**Problem to work on:** What is needed is every line of the material that contains "held".

**Entries supplied:**
Relaxed surfaces of GaCuTe2 (Pna21)

Miller indices refer to the conventional cell with roughly a = 7.3 Å, b = 8.5 Å, c = 7.0 Å. A slab's termination, or an adsorbate's site, needn't be the most stable one. Unless it was free, the lattice is the bulk crystal's, which may come from another functional.

A (010) slab (8 Cu, 8 Ga and 16 Te atoms), relaxed in r2SCAN+rVV10:
32
Lattice="6.9749 0 0 0 7.3011 0 0 0 29.1725" pbc="T T F"
Te 6.129 3.305 6.87
Te 2.515 0.667 7.175
Ga 3.823 2.828 7.724
Cu 0.142 1.241 7.863
Cu 6.894 4.173 9.152
Te 6.111 6.674 9.233
Ga 3.462 6.759 9.311
Te 2.489 4.3 9.385
Te 6.032 3.056 11.318
Ga 6.937 0.573 11.42
Cu 3.468 3.029 11.406
Te 2.609 0.628 11.502
Ga 6.942 4.233 13.498
Te 2.616 4.264 13.487
Cu 3.476 6.663 13.538
Te 6.03 6.703 13.59
Te 2.542 0.598 15.582
Cu 6.964 0.638 15.634
Te 6.103 3.037 15.686
Ga 3.455 3.068 15.675
Te 6.097 6.673 17.671
Cu 6.956 4.272 17.766
Ga 3.449 6.728 17.752
Te 2.544 4.245 17.855
Te 5.976 3.001 19.788
Ga 6.95 0.542 19.862
Te 2.624 0.627 19.94
Cu 3.407 3.128 20.02
Cu 3.629 6.06 21.309
Ga 0.335 4.473 21.449
Te 6.003 6.634 21.998
Te 2.642 3.996 22.302

A (100) slab (8 Cu, 8 Ga and 16 Te atoms), relaxed in r2SCAN+rVV10:
32
Lattice="6.9749 0 0 0 8.4509 0 0 0 26.4855" pbc="T T F"
Te 6.236 5.192 6.907
Te 6.045 1.044 7.203
Cu 3.939 4.996 7.776
Te 2.525 7.072 8.161
Ga 6.83 7.246 8.332
Ga 3.776 0.843 8.36
Te 2.457 3.095 8.441
Cu 6.818 3.205 8.38
Cu 3.458 7.615 10.517
Te 6.076 3.201 10.823
Ga 3.43 3.354 10.888
Te 6.027 7.529 10.851
Te 2.535 1.122 11.977
Ga 6.93 5.36 12.026
Te 2.609 5.571 12.004
Cu 6.948 1.153 12.079
Cu 3.46 5.378 14.406
Ga 3.443 1.135 14.46
Te 6.096 1.345 14.481
Te 6.023 5.348 14.509
Te 2.54 3.304 15.634
Ga 6.917 7.58 15.598
Te 2.588 7.427 15.663
Cu 6.946 3.389 15.968
Te 5.945 7.32 18.044
Ga 0.289 5.069 18.126
Cu 3.331 7.43 18.105
Ga 3.343 3.021 18.154
Te 6.012 2.846 18.325
Cu 0.452 0.77 18.71
Te 2.558 5.27 19.283
Te 2.748 0.967 19.579

A (120) slab (12 Cu, 12 Ga and 24 Te atoms), relaxed in r2SCAN+rVV10:
48
Lattice="6.9749 0 0 0 16.8712 0 0 0 22.9117" pbc="T T F"
Te 2.687 6.293 6.896
Te 2.695 10.501 6.978
Te 2.616 2.09 7.068
Te 2.676 14.719 7.07
Ga 0.391 6.342 7.828
Cu 0.374 10.436 7.834
Cu 0.332 14.697 7.878
Ga 0.242 2.138 7.961
Cu 3.276 4.249 8.314
Cu 3.31 8.382 8.276
Te 5.885 4.271 8.424
Te 5.934 8.438 8.385
Ga 3.38 12.529 8.39
Te 6.091 12.568 8.38
Ga 3.337 16.829 8.449
Te 6.025 16.783 8.374
Te 2.489 4.229 10.746
Te 2.568 8.452 10.743
Cu 6.934 0.008 10.792
Cu 6.892 4.255 10.833
Ga 6.89 8.392 10.87
Te 2.598 12.613 10.93
Ga 6.939 12.572 10.861
Te 2.513 16.814 10.932
Te 6.085 2.112 11.982
Ga 3.403 6.333 12.042
Te 6.001 14.781 11.979
Ga 3.451 2.152 12.05
Cu 3.405 10.469 12.079
Cu 3.447 14.716 12.12
Te 6.055 6.272 12.169
Te 5.977 10.495 12.166
Te 2.604 2.156 14.532
Ga 6.867 2.195 14.522
Te 2.447 6.286 14.527
Te 2.398 10.453 14.488
Te 2.538 14.812 14.538
Ga 6.825 14.766 14.463
Cu 6.797 6.342 14.636
Cu 6.763 10.475 14.598
Cu 3.819 0.027 15.034
Ga 3.73 12.586 14.951
Cu 3.861 4.288 15.077
Ga 3.878 8.382 15.084
Te 6.164 0.005 15.842
Te 6.103 12.635 15.844
Te 6.182 4.224 15.934
Te 6.175 8.431 16.016

A (110) slab (8 Cu, 8 Ga and 16 Te atoms), relaxed in r2SCAN+rVV10 with the first 13 atoms held:
32
Lattice="6.9749 0 0 0 11.1679 0 0 0 24.4157" pbc="T T F"
Te 2.635 4.332 9.982
Cu 3.497 1.958 10.381
Te 6.053 1.938 10.451
Cu 0.01 8.375 11.345
Te 2.566 8.303 11.354
Cu 3.497 5.945 11.761
Te 6.053 6.017 11.751
Cu 0.01 1.193 12.725
Te 2.566 1.213 12.655
Te 6.123 9.987 13.123
Ga 3.48 9.972 13.178
Ga 6.967 5.149 14.059
Te 2.635 5.206 14.052
Te 2.694 7.725 7.068
Te 6.194 5.077 7.493
Cu 0.346 7.292 7.804
Ga 3.807 5.727 8.21
Te 2.731 0.542 8.357
Ga 0.284 0.245 8.994
Te 6.117 9.117 9.01
Ga 3.436 9.291 9.098
Ga 6.96 4.383 9.926
Te 6.121 2.726 14.552
Ga 3.45 2.741 14.694
Cu 3.803 7.014 15.307
Te 2.628 9.203 15.526
Ga 6.901 9.153 15.542
Te 6.156 6.67 16.017
Cu 0.332 1.459 16.391
Cu 3.788 11.162 16.661
Te 2.634 2.176 17.034
Te 6.116 10.69 17.428

A (210) slab (16 Cu, 16 Ga and 32 Te atoms), relaxed in r2SCAN+rVV10 with the first 24 atoms held:
64
Lattice="6.9749 0 0 0 18.4112 0 0 0 27.1157" pbc="T T F"
Cu 3.497 13.775 11.32
Te 6.053 13.846 11.332
Te 2.566 16.146 11.639
Cu 0.01 16.218 11.652
Cu 3.497 2.628 12.158
Te 6.053 2.588 12.219
Ga 6.967 5.043 12.443
Te 2.635 5.012 12.491
Ga 3.48 9.908 13.049
Te 6.123 9.852 13.04
Ga 6.967 12.326 13.274
Te 2.635 12.382 13.283
Te 6.123 17.222 13.832
Ga 3.48 17.191 13.88
Te 2.566 1.235 14.104
Cu 0.01 1.195 14.165
Cu 3.497 6.017 14.671
Te 6.053 6.088 14.684
Te 2.566 8.388 14.991
Cu 0.01 8.46 15.003
Cu 3.497 13.281 15.509
Te 6.053 13.241 15.57
Te 2.635 15.665 15.842
Ga 6.967 15.697 15.794
Te 6.128 14.21 7.152
Te 2.593 16.769 7.427
Te 6.091 3.082 7.749
Ga 3.723 14.535 7.961
Te 2.555 5.694 8.146
Cu 0.238 16.251 8.105
Cu 3.767 3.558 8.536
Te 6.238 10.169 8.592
Cu 0.201 5.071 8.783
Ga 6.857 12.586 9.12
Te 2.589 12.61 9.176
Cu 3.936 10.492 9.42
Ga 3.463 17.741 9.73
Ga 6.918 1.837 9.819
Te 6.1 17.715 9.775
Te 2.617 1.787 9.921
Ga 3.443 6.455 10.426
Te 6.116 6.591 10.499
Te 2.539 8.941 10.813
Cu 6.922 9.028 10.754
Te 6.128 2 16.437
Ga 3.448 1.937 16.502
Te 2.636 4.49 16.572
Ga 6.97 4.481 16.573
Te 6.157 9.701 17.149
Ga 3.514 9.415 17.215
Te 2.551 11.895 17.435
Cu 0.011 12.206 17.751
Cu 0.41 0.314 17.851
Te 6.006 16.613 18.075
Cu 3.399 16.68 18.073
Cu 3.733 5.971 18.239
Ga 0.273 7.716 18.347
Te 2.742 0.675 18.624
Te 6.108 5.498 18.884
Ga 0.378 14.461 18.852
Te 2.666 7.999 19.26
Ga 3.747 13.173 19.322
Te 2.556 15.257 20.113
Te 6.039 12.519 20.168

A (110) slab (16 Cu, 16 Ga and 32 Te atoms), relaxed in r2SCAN+rVV10:
64
Lattice="6.9749 0 0 0 22.3358 0 0 0 25.7256" pbc="T T F"
Te 2.633 19.593 6.887
Te 6.108 16.943 7.307
Cu 0.312 19.123 7.653
Cu 3.8 17.632 7.934
Te 2.663 1.203 8.3
Te 2.514 12.453 8.445
Te 6.087 21.045 8.825
Te 6.058 9.887 8.884
Ga 3.392 21.025 8.854
Cu 0.323 0.874 9.056
Cu 0.155 12.133 9.225
Ga 3.637 10.473 9.539
Te 2.597 5.184 9.668
Ga 6.878 16.469 9.682
Te 2.574 16.436 9.786
Ga 3.332 2.708 10.285
Te 6.027 2.651 10.278
Te 6.034 14.017 10.407
Ga 3.401 14.063 10.422
Ga 0.203 4.919 10.5
Ga 6.938 20.247 11.179
Ga 6.896 9.208 11.269
Te 2.598 20.281 11.263
Te 2.557 9.024 11.368
Cu 3.404 6.6 11.617
Cu 3.462 17.908 11.676
Te 5.957 6.772 11.812
Te 6.016 17.874 11.769
Te 2.493 1.856 12.634
Cu 6.912 1.968 12.621
Cu 6.928 13.194 12.65
Te 2.504 13.095 12.71
Te 5.991 21.938 13.016
Cu 3.424 10.729 13.104
Te 5.98 10.842 13.092
Cu 3.441 21.839 13.076
Te 2.47 5.926 13.914
Cu 6.95 17.126 14.05
Te 2.529 17.16 13.956
Cu 6.892 6.098 14.109
Te 6.045 3.674 14.357
Ga 3.408 3.489 14.457
Ga 3.45 14.786 14.547
Te 6.085 14.752 14.462
Ga 3.69 7.779 15.225
Te 2.547 21.016 15.319
Ga 6.888 20.97 15.304
Te 2.54 10.046 15.448
Ga 6.819 9.989 15.44
Te 6.062 18.597 15.94
Ga 3.39 18.565 16.044
Te 6.085 7.513 16.058
Ga 0.149 2.224 16.186
Cu 3.643 0.565 16.501
Cu 3.81 11.823 16.67
Te 2.571 2.811 16.841
Te 2.6 13.989 16.901
Ga 6.88 14.008 16.871
Te 6.001 0.244 17.281
Te 6.15 11.494 17.426
Cu 0.312 17.401 17.791
Cu 3.8 15.911 18.073
Te 2.621 18.09 18.419
Te 6.121 15.44 18.839

A (210) slab (32 Cu, 32 Ga and 64 Te atoms), relaxed in r2SCAN+rVV10:
128
Lattice="6.9749 0 0 0 36.8225 0 0 0 27.9084" pbc="T T F"
Te 5.943 33.234 7.124
Te 2.478 35.897 7.19
Te 6.034 22.063 7.879
Te 6.149 3.44 7.995
Ga 0.205 35.217 8.07
Te 2.567 24.561 8.176
Te 2.611 5.967 8.322
Te 6.115 10.676 8.506
Te 6.176 29.479 8.542
Ga 3.814 33.979 8.483
Te 2.566 13.312 8.831
Ga 3.754 3.764 8.884
Ga 3.717 22.378 8.948
Cu 0.223 24.036 8.874
Cu 0.24 5.49 8.977
Te 6.209 17.893 9.181
Cu 6.833 31.868 9.168
Cu 3.793 11.193 9.266
Te 2.452 31.866 9.278
Cu 3.854 29.774 9.353
Cu 0.211 12.708 9.476
Te 2.505 20.218 9.556
Cu 3.467 36.177 9.613
Ga 6.807 20.32 9.701
Cu 3.91 18.167 10.02
Te 6.007 36.445 10.008
Te 2.65 1.823 10.147
Ga 0.006 2.094 10.086
Ga 3.417 25.641 10.406
Te 6.05 25.655 10.381
Ga 3.471 7.012 10.626
Te 6.109 6.98 10.628
Ga 6.929 9.53 10.639
Ga 6.887 28.173 10.627
Te 2.633 9.474 10.709
Te 2.583 28.097 10.739
Ga 3.448 14.127 11.095
Te 6.118 14.291 11.128
Cu 6.914 16.738 11.332
Te 2.528 16.62 11.414
Te 6.036 32.765 11.446
Cu 3.45 21.563 11.562
Ga 3.392 32.653 11.625
Te 2.51 35.13 11.797
Te 6.023 21.589 11.899
Cu 6.931 35.081 11.999
Cu 6.939 23.992 12.121
Cu 3.509 3.068 12.22
Te 2.524 23.922 12.211
Te 6.07 3.144 12.302
Te 2.572 5.442 12.539
Cu 0.016 5.534 12.543
Cu 3.507 10.366 12.938
Te 6.066 10.352 13.014
Cu 3.464 28.846 13.014
Ga 0.005 12.817 13.12
Te 6.015 28.83 13.053
Te 2.648 12.764 13.21
Ga 6.914 31.26 13.41
Te 6.14 17.569 13.621
Ga 3.488 17.678 13.601
Te 2.579 31.176 13.583
Te 2.626 20.189 13.684
Ga 6.951 20.048 13.821
Ga 3.463 36.113 14.087
Te 6.114 35.973 14.224
Ga 0 1.661 14.308
Te 2.652 1.77 14.287
Te 6.067 24.985 14.326
Ga 3.427 24.902 14.498
Te 6.135 6.575 14.698
Ga 3.492 6.522 14.788
Te 2.578 8.987 14.894
Te 2.528 27.331 14.856
Cu 6.951 27.316 14.895
Cu 0.019 8.973 14.971
Cu 3.504 13.805 15.365
Te 6.059 13.897 15.37
Te 2.583 16.195 15.606
Cu 0.022 16.272 15.688
Te 6.011 32.24 15.697
Cu 3.452 32.17 15.787
Cu 3.444 21.08 15.909
Te 2.536 34.573 16.01
Te 5.997 21.032 16.112
Ga 6.879 23.508 16.284
Cu 6.938 34.598 16.347
Te 6.015 2.719 16.494
Te 2.549 23.396 16.462
Cu 3.427 2.601 16.577
Te 2.631 5.048 16.78
Ga 6.935 5.212 16.814
Te 6.12 9.865 17.199
Te 6.071 28.065 17.17
Ga 3.441 9.809 17.269
Ga 6.958 12.327 17.283
Te 2.622 12.359 17.28
Ga 3.399 27.988 17.281
Te 2.563 30.507 17.527
Ga 6.904 30.521 17.502
Ga 3.494 17.245 17.822
Te 6.138 17.516 17.762
Cu 0.423 1.172 17.888
Te 2.52 19.717 17.901
Ga 3.32 35.842 18.208
Cu 6.955 19.985 18.295
Cu 3.698 6.631 18.432
Te 5.992 35.943 18.352
Cu 0.306 8.146 18.642
Te 5.94 24.296 18.631
Cu 0.366 26.388 18.555
Te 2.721 1.446 18.728
Cu 3.345 24.294 18.741
Cu 3.728 13.849 18.932
Ga 0.267 15.575 19.025
Cu 3.711 32.125 19.034
Ga 0.229 33.784 18.96
Te 6.054 6.027 19.077
Te 2.627 8.663 19.402
Ga 0.326 22.183 19.426
Te 2.688 26.683 19.366
Te 6.098 13.372 19.586
Te 6.054 31.601 19.732
Ga 3.693 20.945 19.839
Te 2.662 15.899 19.913
Te 2.546 34.098 20.029
Te 5.965 20.264 20.718
Te 2.455 22.928 20.784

**Exercise answer:**
A (110) slab (8 Cu, 8 Ga and 16 Te atoms), relaxed in r2SCAN+rVV10 with the first 13 atoms held:
A (210) slab (16 Cu, 16 Ga and 32 Te atoms), relaxed in r2SCAN+rVV10 with the first 24 atoms held:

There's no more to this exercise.